What to work on =>
Reproduce exactly the lines below from the one containing "Answer: electron occupation of the 3d" through the one containing "Task: estimate the r2SCAN+U+rVV10", including both, and nothing else.

Records for the exercise =>
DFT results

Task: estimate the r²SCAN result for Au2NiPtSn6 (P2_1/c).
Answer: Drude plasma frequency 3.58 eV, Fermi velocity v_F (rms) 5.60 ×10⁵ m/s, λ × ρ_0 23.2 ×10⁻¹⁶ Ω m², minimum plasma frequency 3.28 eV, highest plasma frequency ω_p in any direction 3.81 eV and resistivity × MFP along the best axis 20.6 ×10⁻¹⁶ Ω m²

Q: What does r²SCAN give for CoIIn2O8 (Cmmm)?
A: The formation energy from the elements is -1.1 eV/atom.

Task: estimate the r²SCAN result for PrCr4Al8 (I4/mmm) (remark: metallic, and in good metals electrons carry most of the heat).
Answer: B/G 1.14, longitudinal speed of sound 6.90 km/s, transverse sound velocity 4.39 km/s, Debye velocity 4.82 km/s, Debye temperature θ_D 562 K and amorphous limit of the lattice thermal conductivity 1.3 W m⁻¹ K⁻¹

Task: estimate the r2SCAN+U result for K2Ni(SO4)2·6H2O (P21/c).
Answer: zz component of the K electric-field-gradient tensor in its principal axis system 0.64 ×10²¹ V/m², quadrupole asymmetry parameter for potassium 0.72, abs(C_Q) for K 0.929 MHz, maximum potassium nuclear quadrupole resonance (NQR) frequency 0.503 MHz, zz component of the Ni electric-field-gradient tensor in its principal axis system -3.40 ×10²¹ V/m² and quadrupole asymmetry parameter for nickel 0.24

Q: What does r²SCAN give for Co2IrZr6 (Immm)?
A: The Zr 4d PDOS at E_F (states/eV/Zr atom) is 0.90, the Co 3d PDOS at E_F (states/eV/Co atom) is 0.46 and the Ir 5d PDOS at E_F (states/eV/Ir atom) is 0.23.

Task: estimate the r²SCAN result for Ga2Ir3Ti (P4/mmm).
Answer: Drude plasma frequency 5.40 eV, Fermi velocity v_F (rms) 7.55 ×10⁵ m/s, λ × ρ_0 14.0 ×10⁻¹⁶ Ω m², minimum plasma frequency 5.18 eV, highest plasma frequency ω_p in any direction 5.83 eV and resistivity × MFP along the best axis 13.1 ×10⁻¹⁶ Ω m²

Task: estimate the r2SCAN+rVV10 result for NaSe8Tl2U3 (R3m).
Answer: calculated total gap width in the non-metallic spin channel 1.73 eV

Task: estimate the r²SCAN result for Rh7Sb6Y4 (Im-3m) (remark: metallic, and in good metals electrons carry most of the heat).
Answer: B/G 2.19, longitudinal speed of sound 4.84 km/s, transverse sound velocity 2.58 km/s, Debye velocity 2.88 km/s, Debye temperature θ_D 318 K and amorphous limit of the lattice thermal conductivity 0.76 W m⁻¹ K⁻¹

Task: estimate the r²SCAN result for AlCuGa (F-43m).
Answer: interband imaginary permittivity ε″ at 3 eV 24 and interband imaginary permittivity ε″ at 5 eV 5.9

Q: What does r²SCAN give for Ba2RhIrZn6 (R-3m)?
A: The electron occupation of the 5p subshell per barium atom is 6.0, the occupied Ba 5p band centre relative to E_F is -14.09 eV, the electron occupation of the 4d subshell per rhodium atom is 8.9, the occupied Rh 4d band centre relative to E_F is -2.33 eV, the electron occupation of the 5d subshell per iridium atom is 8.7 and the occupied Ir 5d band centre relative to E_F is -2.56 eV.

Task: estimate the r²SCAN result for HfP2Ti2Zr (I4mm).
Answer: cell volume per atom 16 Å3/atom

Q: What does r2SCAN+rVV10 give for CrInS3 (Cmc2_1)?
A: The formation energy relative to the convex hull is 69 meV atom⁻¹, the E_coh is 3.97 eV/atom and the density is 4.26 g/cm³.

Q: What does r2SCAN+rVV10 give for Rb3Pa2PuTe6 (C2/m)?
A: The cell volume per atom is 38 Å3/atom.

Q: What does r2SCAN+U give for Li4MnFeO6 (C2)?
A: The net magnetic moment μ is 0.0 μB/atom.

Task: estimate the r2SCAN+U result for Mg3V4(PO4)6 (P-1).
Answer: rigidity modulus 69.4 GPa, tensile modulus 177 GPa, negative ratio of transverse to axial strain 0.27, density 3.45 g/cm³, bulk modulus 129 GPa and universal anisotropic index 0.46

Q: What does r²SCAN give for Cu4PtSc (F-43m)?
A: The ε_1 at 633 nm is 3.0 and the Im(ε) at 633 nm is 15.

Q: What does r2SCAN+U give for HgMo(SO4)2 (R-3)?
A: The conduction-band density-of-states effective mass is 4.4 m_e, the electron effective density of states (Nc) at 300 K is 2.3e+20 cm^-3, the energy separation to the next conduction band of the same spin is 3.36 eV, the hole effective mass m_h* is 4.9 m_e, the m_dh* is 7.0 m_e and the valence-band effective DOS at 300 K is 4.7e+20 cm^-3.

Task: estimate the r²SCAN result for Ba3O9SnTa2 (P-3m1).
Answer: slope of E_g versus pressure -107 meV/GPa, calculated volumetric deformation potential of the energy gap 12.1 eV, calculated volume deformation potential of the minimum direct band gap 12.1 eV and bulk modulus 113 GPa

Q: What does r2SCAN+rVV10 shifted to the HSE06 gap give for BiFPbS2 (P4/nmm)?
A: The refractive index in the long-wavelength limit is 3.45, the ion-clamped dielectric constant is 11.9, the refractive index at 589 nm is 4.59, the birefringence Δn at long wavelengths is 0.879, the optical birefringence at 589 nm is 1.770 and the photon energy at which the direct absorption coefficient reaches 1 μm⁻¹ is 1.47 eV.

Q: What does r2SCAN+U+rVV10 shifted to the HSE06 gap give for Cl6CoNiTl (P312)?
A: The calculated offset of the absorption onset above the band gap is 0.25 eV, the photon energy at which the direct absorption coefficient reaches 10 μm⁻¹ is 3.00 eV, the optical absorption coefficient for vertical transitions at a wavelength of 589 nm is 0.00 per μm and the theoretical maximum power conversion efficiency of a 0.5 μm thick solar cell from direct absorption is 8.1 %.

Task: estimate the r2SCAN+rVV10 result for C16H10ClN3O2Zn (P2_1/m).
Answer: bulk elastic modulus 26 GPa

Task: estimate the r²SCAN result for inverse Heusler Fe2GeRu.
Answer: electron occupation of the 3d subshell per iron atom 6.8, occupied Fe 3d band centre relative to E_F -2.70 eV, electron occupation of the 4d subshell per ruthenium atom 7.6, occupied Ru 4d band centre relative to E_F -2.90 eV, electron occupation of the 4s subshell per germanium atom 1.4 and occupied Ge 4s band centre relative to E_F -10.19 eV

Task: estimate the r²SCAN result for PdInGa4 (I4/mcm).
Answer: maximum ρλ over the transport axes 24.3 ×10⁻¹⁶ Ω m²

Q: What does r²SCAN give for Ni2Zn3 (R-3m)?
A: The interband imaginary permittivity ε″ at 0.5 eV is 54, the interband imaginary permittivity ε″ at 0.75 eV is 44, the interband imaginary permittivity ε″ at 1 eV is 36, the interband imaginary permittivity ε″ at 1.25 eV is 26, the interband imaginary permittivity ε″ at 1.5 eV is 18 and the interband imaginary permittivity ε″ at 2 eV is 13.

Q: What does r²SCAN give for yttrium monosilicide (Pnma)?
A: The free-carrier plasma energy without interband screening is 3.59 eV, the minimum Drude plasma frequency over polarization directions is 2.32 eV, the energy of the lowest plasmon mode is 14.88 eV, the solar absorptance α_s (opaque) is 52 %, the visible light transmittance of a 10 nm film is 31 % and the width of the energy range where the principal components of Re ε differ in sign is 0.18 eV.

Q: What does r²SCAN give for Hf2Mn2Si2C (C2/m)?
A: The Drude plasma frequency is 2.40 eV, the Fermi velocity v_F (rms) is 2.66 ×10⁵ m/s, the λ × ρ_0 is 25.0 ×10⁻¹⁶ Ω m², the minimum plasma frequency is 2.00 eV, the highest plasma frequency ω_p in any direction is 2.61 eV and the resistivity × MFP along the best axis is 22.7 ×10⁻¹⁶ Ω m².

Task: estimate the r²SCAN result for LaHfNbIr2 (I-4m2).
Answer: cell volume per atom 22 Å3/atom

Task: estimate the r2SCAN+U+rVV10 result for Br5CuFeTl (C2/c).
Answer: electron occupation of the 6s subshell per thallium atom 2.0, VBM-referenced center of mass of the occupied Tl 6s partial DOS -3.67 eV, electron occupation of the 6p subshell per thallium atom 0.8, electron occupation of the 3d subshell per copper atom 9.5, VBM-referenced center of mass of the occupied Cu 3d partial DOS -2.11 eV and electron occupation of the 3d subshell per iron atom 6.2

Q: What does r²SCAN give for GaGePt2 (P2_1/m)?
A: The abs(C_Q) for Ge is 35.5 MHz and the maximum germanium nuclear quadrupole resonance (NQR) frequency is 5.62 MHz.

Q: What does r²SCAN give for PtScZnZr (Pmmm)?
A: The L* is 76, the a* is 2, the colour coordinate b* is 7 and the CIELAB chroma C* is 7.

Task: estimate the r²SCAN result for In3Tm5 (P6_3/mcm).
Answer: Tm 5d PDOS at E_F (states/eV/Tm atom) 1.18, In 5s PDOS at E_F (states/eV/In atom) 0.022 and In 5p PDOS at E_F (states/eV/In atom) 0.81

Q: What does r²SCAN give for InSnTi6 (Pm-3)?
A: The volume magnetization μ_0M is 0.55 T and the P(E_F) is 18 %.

...

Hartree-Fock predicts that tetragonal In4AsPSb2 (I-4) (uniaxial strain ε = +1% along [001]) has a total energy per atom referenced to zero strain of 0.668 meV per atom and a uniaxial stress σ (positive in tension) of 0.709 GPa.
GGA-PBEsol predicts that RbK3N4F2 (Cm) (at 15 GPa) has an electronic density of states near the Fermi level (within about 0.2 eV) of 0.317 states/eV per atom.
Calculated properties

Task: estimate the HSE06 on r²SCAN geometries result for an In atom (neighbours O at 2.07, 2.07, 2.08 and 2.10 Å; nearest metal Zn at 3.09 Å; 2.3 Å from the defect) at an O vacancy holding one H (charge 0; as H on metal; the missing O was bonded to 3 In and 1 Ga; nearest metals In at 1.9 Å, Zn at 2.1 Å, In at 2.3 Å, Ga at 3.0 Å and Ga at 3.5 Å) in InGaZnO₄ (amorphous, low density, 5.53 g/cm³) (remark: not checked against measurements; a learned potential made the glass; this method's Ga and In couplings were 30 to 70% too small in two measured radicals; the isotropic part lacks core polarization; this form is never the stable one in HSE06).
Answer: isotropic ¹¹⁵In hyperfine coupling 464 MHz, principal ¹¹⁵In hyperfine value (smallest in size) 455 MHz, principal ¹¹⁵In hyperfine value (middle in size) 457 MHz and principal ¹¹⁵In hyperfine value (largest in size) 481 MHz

--

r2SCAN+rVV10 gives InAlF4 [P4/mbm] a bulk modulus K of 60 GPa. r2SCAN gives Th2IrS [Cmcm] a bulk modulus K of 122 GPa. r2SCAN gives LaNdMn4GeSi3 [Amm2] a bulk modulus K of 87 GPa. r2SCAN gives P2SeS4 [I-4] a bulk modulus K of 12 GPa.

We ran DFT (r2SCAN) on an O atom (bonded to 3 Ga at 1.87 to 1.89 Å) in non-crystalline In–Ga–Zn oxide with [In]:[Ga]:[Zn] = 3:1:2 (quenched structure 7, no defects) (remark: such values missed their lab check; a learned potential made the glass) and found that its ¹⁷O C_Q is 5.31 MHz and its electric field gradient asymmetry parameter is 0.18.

Response for this exercise =>
Answer: electron occupation of the 3d subshell per iron atom 6.8, occupied Fe 3d band centre relative to E_F -2.70 eV, electron occupation of the 4d subshell per ruthenium atom 7.6, occupied Ru 4d band centre relative to E_F -2.90 eV, electron occupation of the 4s subshell per germanium atom 1.4 and occupied Ge 4s band centre relative to E_F -10.19 eV

Task: estimate the r²SCAN result for PdInGa4 (I4/mcm).
Answer: maximum ρλ over the transport axes 24.3 ×10⁻¹⁶ Ω m²

Q: What does r²SCAN give for Ni2Zn3 (R-3m)?
A: The interband imaginary permittivity ε″ at 0.5 eV is 54, the interband imaginary permittivity ε″ at 0.75 eV is 44, the interband imaginary permittivity ε″ at 1 eV is 36, the interband imaginary permittivity ε″ at 1.25 eV is 26, the interband imaginary permittivity ε″ at 1.5 eV is 18 and the interband imaginary permittivity ε″ at 2 eV is 13.

Q: What does r²SCAN give for yttrium monosilicide (Pnma)?
A: The free-carrier plasma energy without interband screening is 3.59 eV, the minimum Drude plasma frequency over polarization directions is 2.32 eV, the energy of the lowest plasmon mode is 14.88 eV, the solar absorptance α_s (opaque) is 52 %, the visible light transmittance of a 10 nm film is 31 % and the width of the energy range where the principal components of Re ε differ in sign is 0.18 eV.

Q: What does r²SCAN give for Hf2Mn2Si2C (C2/m)?
A: The Drude plasma frequency is 2.40 eV, the Fermi velocity v_F (rms) is 2.66 ×10⁵ m/s, the λ × ρ_0 is 25.0 ×10⁻¹⁶ Ω m², the minimum plasma frequency is 2.00 eV, the highest plasma frequency ω_p in any direction is 2.61 eV and the resistivity × MFP along the best axis is 22.7 ×10⁻¹⁶ Ω m².

Task: estimate the r²SCAN result for LaHfNbIr2 (I-4m2).
Answer: cell volume per atom 22 Å3/atom

Task: estimate the r2SCAN+U+rVV10 result for Br5CuFeTl (C2/c).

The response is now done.